TASK ITEM: Send back the whole listing untouched.

DATA TO PROCESS:
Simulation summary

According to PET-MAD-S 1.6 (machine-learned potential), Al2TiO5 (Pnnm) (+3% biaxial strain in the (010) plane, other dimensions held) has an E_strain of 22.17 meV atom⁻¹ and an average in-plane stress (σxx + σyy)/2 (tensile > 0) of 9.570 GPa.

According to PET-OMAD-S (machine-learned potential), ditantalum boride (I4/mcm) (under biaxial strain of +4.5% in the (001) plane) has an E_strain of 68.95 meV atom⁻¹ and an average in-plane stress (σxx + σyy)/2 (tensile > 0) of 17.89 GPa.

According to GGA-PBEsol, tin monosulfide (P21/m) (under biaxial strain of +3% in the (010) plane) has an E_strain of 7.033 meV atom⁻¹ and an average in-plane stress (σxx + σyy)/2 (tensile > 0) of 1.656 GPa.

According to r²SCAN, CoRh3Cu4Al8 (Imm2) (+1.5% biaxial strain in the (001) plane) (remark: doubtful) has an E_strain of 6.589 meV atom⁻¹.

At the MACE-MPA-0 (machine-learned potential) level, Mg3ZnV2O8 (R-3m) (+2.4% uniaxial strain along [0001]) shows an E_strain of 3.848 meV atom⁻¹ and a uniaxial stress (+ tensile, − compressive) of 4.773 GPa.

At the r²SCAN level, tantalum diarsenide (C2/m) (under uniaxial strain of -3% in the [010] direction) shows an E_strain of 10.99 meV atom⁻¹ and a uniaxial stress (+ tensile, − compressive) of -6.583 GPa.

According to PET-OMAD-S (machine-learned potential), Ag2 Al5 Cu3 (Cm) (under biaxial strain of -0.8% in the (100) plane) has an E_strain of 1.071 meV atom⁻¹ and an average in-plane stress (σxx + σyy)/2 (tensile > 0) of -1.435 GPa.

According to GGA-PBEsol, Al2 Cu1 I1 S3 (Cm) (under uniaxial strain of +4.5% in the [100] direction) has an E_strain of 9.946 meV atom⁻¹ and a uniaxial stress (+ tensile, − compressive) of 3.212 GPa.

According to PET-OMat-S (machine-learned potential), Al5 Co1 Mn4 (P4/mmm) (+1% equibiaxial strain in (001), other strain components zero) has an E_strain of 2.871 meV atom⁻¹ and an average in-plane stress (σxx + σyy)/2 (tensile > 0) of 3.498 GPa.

YOUR RESPONSE:
Simulation summary

According to PET-MAD-S 1.6 (machine-learned potential), Al2TiO5 (Pnnm) (+3% biaxial strain in the (010) plane, other dimensions held) has an E_strain of 22.17 meV atom⁻¹ and an average in-plane stress (σxx + σyy)/2 (tensile > 0) of 9.570 GPa.

According to PET-OMAD-S (machine-learned potential), ditantalum boride (I4/mcm) (under biaxial strain of +4.5% in the (001) plane) has an E_strain of 68.95 meV atom⁻¹ and an average in-plane stress (σxx + σyy)/2 (tensile > 0) of 17.89 GPa.

According to GGA-PBEsol, tin monosulfide (P21/m) (under biaxial strain of +3% in the (010) plane) has an E_strain of 7.033 meV atom⁻¹ and an average in-plane stress (σxx + σyy)/2 (tensile > 0) of 1.656 GPa.

According to r²SCAN, CoRh3Cu4Al8 (Imm2) (+1.5% biaxial strain in the (001) plane) (remark: doubtful) has an E_strain of 6.589 meV atom⁻¹.

At the MACE-MPA-0 (machine-learned potential) level, Mg3ZnV2O8 (R-3m) (+2.4% uniaxial strain along [0001]) shows an E_strain of 3.848 meV atom⁻¹ and a uniaxial stress (+ tensile, − compressive) of 4.773 GPa.

At the r²SCAN level, tantalum diarsenide (C2/m) (under uniaxial strain of -3% in the [010] direction) shows an E_strain of 10.99 meV atom⁻¹ and a uniaxial stress (+ tensile, − compressive) of -6.583 GPa.

According to PET-OMAD-S (machine-learned potential), Ag2 Al5 Cu3 (Cm) (under biaxial strain of -0.8% in the (100) plane) has an E_strain of 1.071 meV atom⁻¹ and an average in-plane stress (σxx + σyy)/2 (tensile > 0) of -1.435 GPa.

According to GGA-PBEsol, Al2 Cu1 I1 S3 (Cm) (under uniaxial strain of +4.5% in the [100] direction) has an E_strain of 9.946 meV atom⁻¹ and a uniaxial stress (+ tensile, − compressive) of 3.212 GPa.

According to PET-OMat-S (machine-learned potential), Al5 Co1 Mn4 (P4/mmm) (+1% equibiaxial strain in (001), other strain components zero) has an E_strain of 2.871 meV atom⁻¹ and an average in-plane stress (σxx + σyy)/2 (tensile > 0) of 3.498 GPa.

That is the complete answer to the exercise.